### [EXERCISE OBJECTIVE]
Transcribe all the entries that follow, leaving nothing out.

### [INFORMATION GIVEN]
Q: What does PBEsol give for CdZnBeTe$_{3}$ [Cc]?
A: The harmonic average of the effective mass of holes over crystal directions is 0.275 m_e, the isotropic shear modulus μ (Hill approximation) is 23.89 GPa, the modulus of elasticity (Hill average) is 61.78 GPa, the maximum zone-centre vibrational frequency of the computational cell is 451.9 cm^-1, the ΔE$_{mix}$ vs. Cc BeCd$_{2}$Te$_{3}$ and Cc BeZn$_{2}$Te$_{3}$ is 2.723 meV atom⁻¹ and the polycrystalline Poisson's ratio ν (Hill average) is 0.293.

Q: What does HSE06 give for Sn$_{3}$CdZnO$_{8}$ [Cm] (remark: doubtful)?
A: The harmonic average of the effective mass of holes over crystal directions is 2.282 m_e.

Task: estimate the TASK result for SrLiAs [P$\bar{6}$m2].
Answer: harmonic average of the effective mass of holes over crystal directions 0.582 m_e

Q: What does optB88-vdW give for HfCs$_{2}$Cl$_{4}$Br$_{2}$ [I4/mmm] (remark: doubtful)?
A: The harmonic average of the effective mass of holes over crystal directions is 1.407 m_e.

Q: What does PBEsol give for LaSi$_{2}$NbO$_{8}$ [I$\bar{4}$m2] (remark: doubtful)?
A: The harmonic average of the effective mass of holes over crystal directions is 1.256 m_e.

Q: What does PBEsol give for InHgKBr$_{6}$ [P312] (remark: doubtful)?
A: The harmonic average of the effective mass of holes over crystal directions is 2.402 m_e.

Task: estimate the r2SCAN result for CdMg$_{2}$C$_{3}$N$_{6}$ [C2/m].
Answer: harmonic average of the effective mass of holes over crystal directions 1.054 m_e, maximum zone-centre vibrational frequency of the computational cell 2138 cm^-1 and ΔE$_{mix}$ vs. R$\bar{3}$m MgCN$_{2}$ and R$\bar{3}$m CdCN$_{2}$ 5.760 meV atom⁻¹

Task: estimate the PBEsol result for ZrLiNaF$_{6}$ [P312] (remark: doubtful).
Answer: harmonic average of the effective mass of holes over crystal directions 6.913 m_e

Task: estimate the SCAN+rVV10 result for Ga2Se5 [I4/m] (remark: doubtful).
Answer: harmonic average of the effective mass of holes over crystal directions 0.602 m_e

Task: estimate the PBEsol result for AlCd$_{2}$AgS$_{4}$ [I$\bar{4}$2m] (remark: doubtful).
Answer: harmonic average of the effective mass of holes over crystal directions 0.635 m_e

Task: estimate the r²SCAN+D3(BJ) result for TaCsOI$_{3}$Br [P1].
Answer: harmonic average of the effective mass of holes over crystal directions 0.906 m_e, isotropic shear modulus μ (Hill approximation) 11.21 GPa, modulus of elasticity (Hill average) 27.18 GPa and polycrystalline Poisson's ratio ν (Hill average) 0.213

Q: What does PBEsol give for CdPb$_{4}$TeSe$_{4}$ [I4/m] (remark: doubtful: the gap is so narrow that the bands may be inverted)?
A: The harmonic average of the effective mass of holes over crystal directions is 0.258 m_e.

Q: What does r²SCAN+rVV10 give for ZnPb$_{3}$S$_{3}$Te [R3m]?
A: The harmonic average of the effective mass of holes over crystal directions is 0.427 m_e.

Q: What does PBEsol+D3 give for Cs3SbF6 [R3] (remark: doubtful)?
A: The harmonic average of the effective mass of holes over crystal directions is 3.810 m_e.

Task: estimate the WC result for ordered MgS$_{0.25}$Se$_{0.5}$Te$_{0.25}$ [Pmm2] (remark: doubtful).
Answer: harmonic average of the effective mass of holes over crystal directions 0.685 m_e

Task: estimate the LDA result for LiZn2GaS4 [I-42m].
Answer: harmonic average of the effective mass of holes over crystal directions 0.505 m_e

Q: What does r²SCAN+D3(BJ) give for CdSbI [P21/m]?
A: The harmonic average of the effective mass of holes over crystal directions is 0.217 m_e.

Task: estimate the HSE12s result for MgSbAs [I2$_{1}$2$_{1}$2$_{1}$].
Answer: harmonic average of the effective mass of holes over crystal directions 0.304 m_e, isotropic shear modulus μ (Hill approximation) 18.43 GPa, modulus of elasticity (Hill average) 47.04 GPa, maximum zone-centre vibrational frequency of the computational cell 273.0 cm^-1, ΔE$_{mix}$ vs. I4122 MgAs$_{2}$ and I4122 MgSb$_{2}$ 2.072 meV atom⁻¹ and polycrystalline Poisson's ratio ν (Hill average) 0.276

Q: What does r2SCAN give for Ga$_{2}$MgS$_{3}$Se [P1]?
A: The harmonic average of the effective mass of holes over crystal directions is 0.670 m_e.

Q: What does PBEsol+SOC give for SbScO$_{3}$ [R3m]?
A: The harmonic average of the effective mass of holes over crystal directions is 1.665 m_e.

Task: estimate the r²SCAN+D3(BJ) result for gallium tantalate (GaTaO$_{4}$) [I4$_{1}$md].
Answer: harmonic average of the effective mass of holes over crystal directions 1.891 m_e

Task: estimate the r2SCAN result for BiSr$_{2}$Cs$_{2}$As [P4mm] (remark: doubtful).
Answer: harmonic average of the effective mass of holes over crystal directions 0.967 m_e

Task: estimate the r2SCAN result for CsAgI2 [P4/nmm].
Answer: harmonic average of the effective mass of holes over crystal directions 0.672 m_e

Q: What does PBEsol give for ScSbSe$_{3}$ [P2$_{1}$/m]?
A: The harmonic average of the effective mass of holes over crystal directions is 0.431 m_e, the isotropic shear modulus μ (Hill approximation) is 14.39 GPa, the modulus of elasticity (Hill average) is 36.79 GPa, the polycrystalline Poisson's ratio ν (Hill average) is 0.278 and the aggregate compressional wave velocity V$_{P}$ is 3.040 km s⁻¹.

### [SOLVED PROBLEM]
Q: What does PBEsol give for CdZnBeTe$_{3}$ [Cc]?
A: The harmonic average of the effective mass of holes over crystal directions is 0.275 m_e, the isotropic shear modulus μ (Hill approximation) is 23.89 GPa, the modulus of elasticity (Hill average) is 61.78 GPa, the maximum zone-centre vibrational frequency of the computational cell is 451.9 cm^-1, the ΔE$_{mix}$ vs. Cc BeCd$_{2}$Te$_{3}$ and Cc BeZn$_{2}$Te$_{3}$ is 2.723 meV atom⁻¹ and the polycrystalline Poisson's ratio ν (Hill average) is 0.293.

Q: What does HSE06 give for Sn$_{3}$CdZnO$_{8}$ [Cm] (remark: doubtful)?
A: The harmonic average of the effective mass of holes over crystal directions is 2.282 m_e.

Task: estimate the TASK result for SrLiAs [P$\bar{6}$m2].
Answer: harmonic average of the effective mass of holes over crystal directions 0.582 m_e

Q: What does optB88-vdW give for HfCs$_{2}$Cl$_{4}$Br$_{2}$ [I4/mmm] (remark: doubtful)?
A: The harmonic average of the effective mass of holes over crystal directions is 1.407 m_e.

Q: What does PBEsol give for LaSi$_{2}$NbO$_{8}$ [I$\bar{4}$m2] (remark: doubtful)?
A: The harmonic average of the effective mass of holes over crystal directions is 1.256 m_e.

Q: What does PBEsol give for InHgKBr$_{6}$ [P312] (remark: doubtful)?
A: The harmonic average of the effective mass of holes over crystal directions is 2.402 m_e.

Task: estimate the r2SCAN result for CdMg$_{2}$C$_{3}$N$_{6}$ [C2/m].
Answer: harmonic average of the effective mass of holes over crystal directions 1.054 m_e, maximum zone-centre vibrational frequency of the computational cell 2138 cm^-1 and ΔE$_{mix}$ vs. R$\bar{3}$m MgCN$_{2}$ and R$\bar{3}$m CdCN$_{2}$ 5.760 meV atom⁻¹

Task: estimate the PBEsol result for ZrLiNaF$_{6}$ [P312] (remark: doubtful).
Answer: harmonic average of the effective mass of holes over crystal directions 6.913 m_e

Task: estimate the SCAN+rVV10 result for Ga2Se5 [I4/m] (remark: doubtful).
Answer: harmonic average of the effective mass of holes over crystal directions 0.602 m_e

Task: estimate the PBEsol result for AlCd$_{2}$AgS$_{4}$ [I$\bar{4}$2m] (remark: doubtful).
Answer: harmonic average of the effective mass of holes over crystal directions 0.635 m_e

Task: estimate the r²SCAN+D3(BJ) result for TaCsOI$_{3}$Br [P1].
Answer: harmonic average of the effective mass of holes over crystal directions 0.906 m_e, isotropic shear modulus μ (Hill approximation) 11.21 GPa, modulus of elasticity (Hill average) 27.18 GPa and polycrystalline Poisson's ratio ν (Hill average) 0.213

Q: What does PBEsol give for CdPb$_{4}$TeSe$_{4}$ [I4/m] (remark: doubtful: the gap is so narrow that the bands may be inverted)?
A: The harmonic average of the effective mass of holes over crystal directions is 0.258 m_e.

Q: What does r²SCAN+rVV10 give for ZnPb$_{3}$S$_{3}$Te [R3m]?
A: The harmonic average of the effective mass of holes over crystal directions is 0.427 m_e.

Q: What does PBEsol+D3 give for Cs3SbF6 [R3] (remark: doubtful)?
A: The harmonic average of the effective mass of holes over crystal directions is 3.810 m_e.

Task: estimate the WC result for ordered MgS$_{0.25}$Se$_{0.5}$Te$_{0.25}$ [Pmm2] (remark: doubtful).
Answer: harmonic average of the effective mass of holes over crystal directions 0.685 m_e

Task: estimate the LDA result for LiZn2GaS4 [I-42m].
Answer: harmonic average of the effective mass of holes over crystal directions 0.505 m_e

Q: What does r²SCAN+D3(BJ) give for CdSbI [P21/m]?
A: The harmonic average of the effective mass of holes over crystal directions is 0.217 m_e.

Task: estimate the HSE12s result for MgSbAs [I2$_{1}$2$_{1}$2$_{1}$].
Answer: harmonic average of the effective mass of holes over crystal directions 0.304 m_e, isotropic shear modulus μ (Hill approximation) 18.43 GPa, modulus of elasticity (Hill average) 47.04 GPa, maximum zone-centre vibrational frequency of the computational cell 273.0 cm^-1, ΔE$_{mix}$ vs. I4122 MgAs$_{2}$ and I4122 MgSb$_{2}$ 2.072 meV atom⁻¹ and polycrystalline Poisson's ratio ν (Hill average) 0.276

Q: What does r2SCAN give for Ga$_{2}$MgS$_{3}$Se [P1]?
A: The harmonic average of the effective mass of holes over crystal directions is 0.670 m_e.

Q: What does PBEsol+SOC give for SbScO$_{3}$ [R3m]?
A: The harmonic average of the effective mass of holes over crystal directions is 1.665 m_e.

Task: estimate the r²SCAN+D3(BJ) result for gallium tantalate (GaTaO$_{4}$) [I4$_{1}$md].
Answer: harmonic average of the effective mass of holes over crystal directions 1.891 m_e

Task: estimate the r2SCAN result for BiSr$_{2}$Cs$_{2}$As [P4mm] (remark: doubtful).
Answer: harmonic average of the effective mass of holes over crystal directions 0.967 m_e

Task: estimate the r2SCAN result for CsAgI2 [P4/nmm].
Answer: harmonic average of the effective mass of holes over crystal directions 0.672 m_e

Q: What does PBEsol give for ScSbSe$_{3}$ [P2$_{1}$/m]?
A: The harmonic average of the effective mass of holes over crystal directions is 0.431 m_e, the isotropic shear modulus μ (Hill approximation) is 14.39 GPa, the modulus of elasticity (Hill average) is 36.79 GPa, the polycrystalline Poisson's ratio ν (Hill average) is 0.278 and the aggregate compressional wave velocity V$_{P}$ is 3.040 km s⁻¹.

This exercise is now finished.